Set down, exactly as written, every line from the one containing "Si 7.476 6.629 23.869" through the end of the listing.

= Beginning of Section =

Relaxed structures from a DFT study of interstitial H near the interface of monoclinic HfO2(001) on amorphous SiO2

They can include metastable forms and reference structures, such as a clean host or a free molecule. Learned potentials proposed many of the starting structures, and made any amorphous part.

A periodic cell (HHf50O178Si39, charge -1), relaxed in r2SCAN:
268
Lattice="11.4649 0 0 0.1224 11.5557 0 0 0 26.6217" pbc="T T T"
O 10.506 1.856 0.12
O 0.609 4.085 0.061
O 2.837 8.647 0.098
O 7.933 8.942 0.131
O 3.434 11.318 0.06
O 1.119 6.768 0.222
O 6.125 4.179 0.318
H 7.545 6.462 0.423
O 2.793 2.293 0.514
O 9.698 5.263 0.456
O 0.549 9.342 0.514
O 7.433 0.26 0.64
Hf 5.67 11.342 0.702
O 5.244 7.062 0.936
Hf 3.365 6.747 1.034
Hf 9.945 9.034 0.97
Hf 0.795 2.248 1.227
Hf 7.728 4.628 1.231
Hf 9.094 0.839 1.405
Hf 4.742 3.188 1.392
Hf 2.399 10.111 1.542
Hf 0.088 5.585 1.582
Hf 6.856 7.819 1.613
O 1.191 0.325 1.771
O 8.305 2.735 1.805
O 3.562 4.84 1.767
O 5.878 9.671 1.854
O 10.591 7.353 2.003
O 5.482 1.449 2.382
O 10.111 10.71 2.397
O 0.895 3.786 2.556
O 3.255 8.382 2.588
O 10.82 1.76 2.748
O 7.77 6.104 2.678
O 8.598 8.665 2.732
O 3.891 10.975 2.727
O 6.252 4.04 2.833
O 1.709 6.293 2.78
O 8.148 0.587 3.297
O 3.53 2.833 3.257
O 10.343 5.135 3.259
O 1.234 9.749 3.27
O 5.932 7.57 3.532
Hf 0.205 0.009 3.644
Hf 7.148 2.328 3.657
Hf 2.624 4.604 3.688
Hf 9.48 6.988 3.735
Hf 4.886 9.32 3.686
Hf 3.993 1.035 4.019
Hf 1.781 7.949 4.127
Hf 8.668 10.309 4.071
Hf 10.857 3.357 4.156
Hf 6.325 5.681 4.224
O 1.941 0.775 4.407
O 6.664 10.061 4.44
O 8.855 3.062 4.518
O 4.309 5.401 4.482
O 11.238 7.57 4.566
O 5.875 1.325 5.04
O 10.55 10.55 5.044
O 1.311 3.627 5.108
O 8.244 5.937 5.214
O 3.658 8.236 5.158
O 11.149 1.467 5.339
O 4.38 10.711 5.321
O 6.606 3.786 5.402
O 2.044 6.081 5.409
O 8.95 8.398 5.384
O 3.602 2.026 5.917
O 1.372 8.985 5.92
O 8.286 11.295 5.932
O 10.506 4.374 5.985
O 5.953 6.581 6.103
Hf 1.599 1.733 6.271
Hf 10.858 8.624 6.331
Hf 6.285 10.967 6.273
Hf 8.486 4.062 6.36
Hf 3.919 6.36 6.368
Hf 9.907 0.414 6.699
Hf 5.322 2.742 6.708
Hf 3.126 9.654 6.721
Hf 0.779 5.062 6.781
Hf 7.712 7.344 6.806
O 2.145 11.442 7.038
O 8.977 2.233 7.138
O 4.352 4.522 7.13
O 6.709 9.122 7.091
O 11.315 6.856 7.236
O 10.886 10.278 7.645
O 6.221 1.048 7.661
O 1.658 3.353 7.715
O 8.588 5.646 7.823
O 4.01 7.96 7.77
O 0.109 1.291 7.949
O 4.783 10.528 7.923
O 7.021 3.628 8.005
O 2.449 5.925 8.039
O 9.356 8.196 8.035
O 8.838 0.085 8.527
O 4.288 2.43 8.549
O 2.013 9.298 8.501
O 11.166 4.711 8.642
O 6.68 7.042 8.712
Hf 7.919 1.873 8.899
Hf 5.672 8.811 8.93
Hf 1.098 11.111 8.863
Hf 3.326 4.206 8.962
Hf 10.239 6.516 9.068
Hf 4.716 0.596 9.276
Hf 9.39 9.833 9.347
Hf 0.17 2.89 9.364
Hf 7.111 5.206 9.445
Hf 2.503 7.561 9.44
O 2.717 0.246 9.667
O 7.398 9.549 9.712
O 9.644 2.441 9.875
O 5.098 4.893 9.856
O 0.539 7.111 9.919
O 11.269 10.124 10.204
O 6.6 0.835 10.255
O 2.032 3.167 10.303
O 8.971 5.399 10.448
O 4.432 7.731 10.394
O 0.468 0.988 10.541
O 7.342 3.292 10.543
O 5.142 10.229 10.507
O 2.829 5.596 10.633
O 9.695 7.929 10.719
O 4.327 1.61 11.075
O 2.118 8.854 11.103
O 8.974 10.954 11.138
O 11.263 3.859 11.269
Hf 2.322 1.2 11.518
O 6.711 6.105 11.525
Hf 9.226 3.622 11.599
Hf 4.708 5.92 11.621
Hf 7.067 10.452 11.592
Hf 0.125 8.264 11.695
Hf 6.139 2.189 11.791
Hf 10.756 11.536 11.822
Hf 3.86 9.465 11.894
Hf 1.566 4.582 12.021
Hf 8.424 7.013 12.341
O 7.534 8.744 12.348
O 3.04 11.145 12.365
O 5.009 3.841 12.491
O 1.469 6.894 12.568
O 11.01 9.841 12.713
O 9.643 1.648 12.807
O 2.539 2.878 12.841
O 7.213 0.66 12.883
O 4.014 7.722 13.01
O 0.699 0.66 13.139
O 7.609 3.067 13.057
O 9.374 4.914 13.115
O 10.489 7.067 13.144
O 5.472 10.488 13.086
O 3.294 5.397 13.268
Si 3.997 3.078 13.536
O 4.775 1.574 13.613
Si 2.721 6.888 13.585
Si 8.25 1.698 13.65
O 0.505 4.789 13.658
Si 10.614 5.592 13.925
Si 5.032 0.024 14.238
O 8.062 6.915 14.325
O 1.604 9.822 14.257
Si 0.834 11.288 14.451
O 3.867 3.496 15.048
O 2.301 7.401 15.07
O 3.936 10.989 15.084
O 10.792 11.032 15.054
O 8.196 1.67 15.277
O 6.133 0.234 15.393
O 10.452 5.446 15.531
Si 1.595 8.791 15.522
O 8.94 9.114 15.508
O 1.535 0.418 15.694
Si 8.192 7.668 15.722
O 11.502 8.625 15.9
Si 10.334 9.765 15.971
Si 6.88 1.38 16.233
Si 2.898 11.111 16.299
O 5.985 2.737 16.427
O 6.726 7.884 16.35
Si 4.59 3.583 16.474
O 4.752 5.167 16.739
O 2.402 9.6 16.69
O 8.965 6.892 16.952
Si 10.224 5.89 17.06
O 3.518 2.978 17.511
O 10.212 10.293 17.478
O 3.425 0.319 17.555
O 11.523 6.669 17.631
O 4.53 7.725 17.59
O 7.195 0.777 17.701
Si 6.048 8.314 17.736
Si 4.135 6.169 17.862
O 6.3 9.898 17.86
O 2.546 6.026 18.001
O 10.016 4.668 18.148
Si 3.076 1.688 18.361
O 1.497 1.691 18.672
Si 7.021 11.072 18.71
Si 1.173 6.393 18.757
Si 10.059 10.561 19.049
O 6.605 7.653 19.122
O 4.846 5.683 19.226
O 10.737 0.355 19.418
O 8.461 10.667 19.358
Si 10.7 4.37 19.621
O 3.974 1.734 19.683
O 0.652 5.162 19.668
O 1.372 7.704 19.662
Si 0.374 1.458 19.822
O 11 2.824 19.941
O 10.762 9.362 19.888
O 5.94 11.38 19.869
Si 6.07 6.397 19.996
O 7.287 5.362 20.183
O 1.82 10.14 20.446
Si 0.74 8.92 20.497
Si 4.822 0.799 20.684
O 9.749 4.877 20.824
O 1.171 1.013 21.183
Si 8.272 5.036 21.43
O 5.444 6.803 21.441
O 5.847 1.737 21.488
O 3.674 0.011 21.554
Si 2.191 11.255 21.583
O 5.199 4.194 22.011
O 0.544 8.499 22.049
O 7.738 3.639 22.115
Si 6.251 3.014 22.376
O 8.221 6.316 22.439
Si 5.044 5.713 22.577
O 1.706 10.628 23.016
O 3.572 5.87 23.163
Si 0.727 9.356 23.412
O 6.065 5.867 23.815
O 6.105 2.443 23.891
Si 7.476 6.629 23.869
O 10.754 9.845 23.93
O 10.126 0.733 24.329
O 1.812 4.498 24.337
O 7.2 8.161 24.278
O 11.181 3.034 24.442
O 8.267 10.456 24.485
O 3.554 1.46 24.582
Si 3.262 5.143 24.594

= End of Section =

ANSWER AREA »
Si 7.476 6.629 23.869
O 10.754 9.845 23.93
O 10.126 0.733 24.329
O 1.812 4.498 24.337
O 7.2 8.161 24.278
O 11.181 3.034 24.442
O 8.267 10.456 24.485
O 3.554 1.46 24.582
Si 3.262 5.143 24.594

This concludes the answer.